From the data below, repeat exactly the lines from the line with "net spin moment of the cell: 1.001 μB" to the line with "r2SCAN+rVV10 results", both included.

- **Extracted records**
============================================================
DFT results

Rh, (001)-cut slab, thickness: approx. 12 Å by DFT-PBE -> electronic density of states near the Fermi level (within about 0.2 eV) 1.530 states/eV per atom
TaSnTe4 in P2/m, sheet, 1 layer by vdW-DF-cx (remark: doubtful) -> electronic density of states near the Fermi level (within about 0.2 eV) 0.294 states/eV per atom
Co2Cu intermetallic in No. 12, (100) slab, film thickness 9.0 Å by DFT (LDA) -> electronic density of states near the Fermi level (within about 0.2 eV) 0.992 states/eV per atom, spin polarization near E_F -60.97 %, maximum local spin moment 1.606 μB
costibite (CoSbS), (010) slab, film thickness 9.6 Å by DFT (r2SCAN) (remark: doubtful) -> electronic density of states near the Fermi level (within about 0.2 eV) 0.243 states/eV per atom
TiSSe in P3m1, sheet, 3 layers by PBE+D3(BJ) -> electronic density of states near the Fermi level (within about 0.2 eV) 0.240 states/eV per atom
HfSeTe in P3m1, sheet, 2 layers by optB88-vdW -> electronic density of states near the Fermi level (within about 0.2 eV) 0.191 states/eV per atom
NiTi2 intermetallic, (111)-cut slab, thickness ~10 Å, Mo replacing the outermost Ti atoms by WC -> electronic density of states near the Fermi level (within about 0.2 eV) 1.466 states/eV per atom
TiHfSe2Te2 in No. 6, two-dimensional (2D) nanosheet, 2-layer by DFT (LDA) -> electronic density of states near the Fermi level (within about 0.2 eV) 0.335 states/eV per atom
Ag, (001)-cut slab, thickness: approx. 12 Å by DFT (r2SCAN) -> electronic density of states near the Fermi level (within about 0.2 eV) 0.234 states/eV per atom
MnFe in P4/mmm, (101) surface, 7.9 Å film by WC (remark: doubtful) -> electronic density of states near the Fermi level (within about 0.2 eV) 1.358 states/eV per atom
alpha′-InAg3 by DFT-PBE -> electronic density of states near the Fermi level (within about 0.2 eV) 0.288 states/eV per atom, average v_F 12.51 10⁵ m/s
LuB2, (11-20) film, about 10 Å thick by DFT (LDA) -> electronic density of states near the Fermi level (within about 0.2 eV) 0.411 states/eV per atom
2H-TaS2, two-dimensional (2D) nanosheet, 2-layer by r2SCAN+D3(BJ)-ATM -> electronic density of states near the Fermi level (within about 0.2 eV) 0.727 states/eV per atom
WGe2 in I4/mmm, (001) surface, 8.2 Å film by DFT-PBEsol -> electronic density of states near the Fermi level (within about 0.2 eV) 0.646 states/eV per atom
InC in P63/mmc, (0001) surface, 7.5 Å film by revPBE+D3(BJ) (remark: doubtful) -> electronic density of states near the Fermi level (within about 0.2 eV) 0.772 states/eV per atom
W in Im-3m by DFT (r2SCAN) -> electronic density of states near the Fermi level (within about 0.2 eV) 0.386 states/eV per atom, average v_F 8.347 10⁵ m/s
Simulation summary

Mg2Pb2Li2O5 in P-3m1 by GGA-PBE → density 6.888 g/cm³, mean distance to the nearest neighbour 2.226 Å, lattice constant a 3.310 Å, lattice constant c 14.15 Å, mean distance from the Pb site to its 6 nearest neighbours 2.574 Å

DFT results

## monoclinic PbCd4S3Se2 in C2/m, Mn atom occupying a Cd lattice site (Mn_{Cd}) (next to 3 S and 3 Se), on 1 of 12 sublattice sites
DFT-PBEsol results
net spin moment of the cell: 5 μB
largest spin moment on one atom: 4.266 μB

## Hf3ZrS5Te3 in Pm, neutral Te vacancy (next to 1 Hf and 2 Zr), 24-atom cell
vdW-DF2 results
remark: doubtful: the moment doesn't fit the electron count, so bands are partly filled on this k-mesh
net spin moment of the cell: 0.769 μB
largest spin moment on one atom: 0.223 μB

## monoclinic Ba5B4O10F2 in C2/c, Be atom occupying a B lattice site (Be_{B}) (site 2 of 2), on 1 of 8 sublattice sites
DFT-r2SCAN results
net spin moment of the cell: 1 μB
largest spin moment on one atom: 0.427 μB

## orthorhombic CsCuS in Cmcm, neutral Cu vacancy (V_{Cu}), calculated in a cell of 36 atoms
DFT-HSE06 results
net spin moment of the cell: 1 μB
largest spin moment on one atom: 0.111 μB

## tetragonal barium peroxide, Sc atom occupying a Ba lattice site (Sc_{Ba}), x_Sc = 12.5%
DFT-r2SCAN results
net spin moment of the cell: 1 μB
largest spin moment on one atom: 0.657 μB

## hexagonal Hg3AsS4Br in P6_3mc, Cu atom occupying a Hg lattice site (Cu_{Hg}), on 1 of 12 sublattice sites
DFT-PBEsol results
net spin moment of the cell: 1 μB
largest spin moment on one atom: 0.296 μB

## monoclinic NaFeSe2O8 in C2/m, H atom occupying an O lattice site (H_{O}) (site 3 of 3), on 1 of 24 sublattice sites
HLE16 results
net spin moment of the cell: 14 μB
largest spin moment on one atom: 3.958 μB

## orthorhombic BaLa2Te4 in Cmcm, Bi atom occupying a Te lattice site (Bi_{Te}) (next to 2 Ba and 2 La), on 1 of 16 sublattice sites
MS0 results
net spin moment of the cell: 1.001 μB
largest spin moment on one atom: 0.317 μB

## orthorhombic Mn5PtNi6 in Pmmm, neutral Ni vacancy (V_{Ni}) (next to 8 Mn and 4 Ni), calculated in a cell of 24 atoms
DFT-HSE06 results
net spin moment of the cell: 47.85 μB
largest spin moment on one atom: 4.027 μB

## rhombohedral Sr2RuRhO6 in R-3, neutral H interstitial (H_{i}), calculated in a cell of 30 atoms
DFT-r2SCAN results
net spin moment of the cell: 8 μB
largest spin moment on one atom: 1.564 μB

## rhombohedral YScN2 in R-3m, neutral Y vacancy (V_{Y}), calculated in a cell of 28 atoms
r2SCAN+rVV10 results
remark: doubtful: the moment doesn't fit the electron count, so bands are partly filled on this k-mesh
net spin moment of the cell: 2.32 μB
largest spin moment on one atom: 0.305 μB

## tetragonal Rb2CuAuCl2Br4 in I4/mmm, Se atom occupying a Br lattice site (Se_{Br}), on 1 of 12 sublattice sites
DFT-r2SCAN results
net spin moment of the cell: 1 μB
largest spin moment on one atom: 0.423 μB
============================================================
- **ANSWER TO THIS PROBLEM**
net spin moment of the cell: 1.001 μB
largest spin moment on one atom: 0.317 μB

## orthorhombic Mn5PtNi6 in Pmmm, neutral Ni vacancy (V_{Ni}) (next to 8 Mn and 4 Ni), calculated in a cell of 24 atoms
DFT-HSE06 results
net spin moment of the cell: 47.85 μB
largest spin moment on one atom: 4.027 μB

## rhombohedral Sr2RuRhO6 in R-3, neutral H interstitial (H_{i}), calculated in a cell of 30 atoms
DFT-r2SCAN results
net spin moment of the cell: 8 μB
largest spin moment on one atom: 1.564 μB

## rhombohedral YScN2 in R-3m, neutral Y vacancy (V_{Y}), calculated in a cell of 28 atoms
r2SCAN+rVV10 results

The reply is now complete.